**What you should do:** Up to and including the line with "ML-HSE | 4.95 |", restate the records below word for word, beginning with their first line.

**Exercise data:**
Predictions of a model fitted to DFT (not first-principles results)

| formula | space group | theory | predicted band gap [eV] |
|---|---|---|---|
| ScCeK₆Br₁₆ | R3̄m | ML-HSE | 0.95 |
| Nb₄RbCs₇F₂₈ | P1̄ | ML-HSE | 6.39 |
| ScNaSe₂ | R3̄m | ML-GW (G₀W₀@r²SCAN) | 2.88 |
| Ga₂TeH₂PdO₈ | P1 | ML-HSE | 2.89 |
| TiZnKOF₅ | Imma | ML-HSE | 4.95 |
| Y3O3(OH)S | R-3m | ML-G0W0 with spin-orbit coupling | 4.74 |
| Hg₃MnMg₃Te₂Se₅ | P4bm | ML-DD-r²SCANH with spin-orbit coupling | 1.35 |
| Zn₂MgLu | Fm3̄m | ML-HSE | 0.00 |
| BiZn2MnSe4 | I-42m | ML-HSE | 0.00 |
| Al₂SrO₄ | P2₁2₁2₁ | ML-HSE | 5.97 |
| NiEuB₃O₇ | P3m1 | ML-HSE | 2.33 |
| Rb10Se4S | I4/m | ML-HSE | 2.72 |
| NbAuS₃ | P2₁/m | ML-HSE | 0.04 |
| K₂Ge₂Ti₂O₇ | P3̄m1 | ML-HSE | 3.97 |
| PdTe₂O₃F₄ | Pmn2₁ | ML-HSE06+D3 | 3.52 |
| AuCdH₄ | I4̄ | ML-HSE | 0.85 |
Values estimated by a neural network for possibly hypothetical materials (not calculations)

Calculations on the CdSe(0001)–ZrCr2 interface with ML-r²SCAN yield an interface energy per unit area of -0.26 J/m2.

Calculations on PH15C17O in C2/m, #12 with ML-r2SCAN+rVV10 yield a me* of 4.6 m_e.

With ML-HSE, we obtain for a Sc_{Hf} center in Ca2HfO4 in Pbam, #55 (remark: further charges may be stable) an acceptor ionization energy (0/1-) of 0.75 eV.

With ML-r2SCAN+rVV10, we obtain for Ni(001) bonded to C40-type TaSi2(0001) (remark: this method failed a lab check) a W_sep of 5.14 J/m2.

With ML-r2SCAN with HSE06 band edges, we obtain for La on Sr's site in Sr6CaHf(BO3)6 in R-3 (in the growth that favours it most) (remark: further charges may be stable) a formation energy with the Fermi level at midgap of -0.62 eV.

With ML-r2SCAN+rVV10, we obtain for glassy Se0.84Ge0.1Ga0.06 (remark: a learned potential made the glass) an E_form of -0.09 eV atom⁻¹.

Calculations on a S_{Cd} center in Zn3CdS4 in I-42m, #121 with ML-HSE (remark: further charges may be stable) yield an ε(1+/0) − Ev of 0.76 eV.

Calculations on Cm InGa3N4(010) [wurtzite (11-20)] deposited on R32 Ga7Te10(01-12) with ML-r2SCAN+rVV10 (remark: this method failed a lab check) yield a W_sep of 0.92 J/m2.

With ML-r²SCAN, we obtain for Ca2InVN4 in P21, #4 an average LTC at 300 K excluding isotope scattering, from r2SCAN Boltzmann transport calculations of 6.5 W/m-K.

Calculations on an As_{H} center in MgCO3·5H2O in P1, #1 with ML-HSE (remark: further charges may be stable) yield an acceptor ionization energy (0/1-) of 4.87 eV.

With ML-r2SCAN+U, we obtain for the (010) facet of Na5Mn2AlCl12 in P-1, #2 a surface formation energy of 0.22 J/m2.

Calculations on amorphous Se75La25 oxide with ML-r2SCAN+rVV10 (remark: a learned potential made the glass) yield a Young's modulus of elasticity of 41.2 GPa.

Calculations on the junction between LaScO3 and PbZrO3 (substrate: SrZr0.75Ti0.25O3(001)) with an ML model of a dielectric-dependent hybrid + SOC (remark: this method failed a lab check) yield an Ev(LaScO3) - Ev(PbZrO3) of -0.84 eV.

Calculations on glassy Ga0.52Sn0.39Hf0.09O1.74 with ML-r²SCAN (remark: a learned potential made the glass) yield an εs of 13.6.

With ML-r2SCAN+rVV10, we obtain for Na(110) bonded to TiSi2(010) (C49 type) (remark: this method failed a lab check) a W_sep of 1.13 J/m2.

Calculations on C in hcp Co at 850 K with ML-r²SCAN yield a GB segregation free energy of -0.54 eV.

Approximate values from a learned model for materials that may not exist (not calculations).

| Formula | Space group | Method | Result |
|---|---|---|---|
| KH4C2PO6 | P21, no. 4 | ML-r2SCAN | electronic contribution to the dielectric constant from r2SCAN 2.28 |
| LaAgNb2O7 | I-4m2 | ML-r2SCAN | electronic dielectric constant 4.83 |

**Answer box:**
Predictions of a model fitted to DFT (not first-principles results)

| formula | space group | theory | predicted band gap [eV] |
|---|---|---|---|
| ScCeK₆Br₁₆ | R3̄m | ML-HSE | 0.95 |
| Nb₄RbCs₇F₂₈ | P1̄ | ML-HSE | 6.39 |
| ScNaSe₂ | R3̄m | ML-GW (G₀W₀@r²SCAN) | 2.88 |
| Ga₂TeH₂PdO₈ | P1 | ML-HSE | 2.89 |
| TiZnKOF₅ | Imma | ML-HSE | 4.95 |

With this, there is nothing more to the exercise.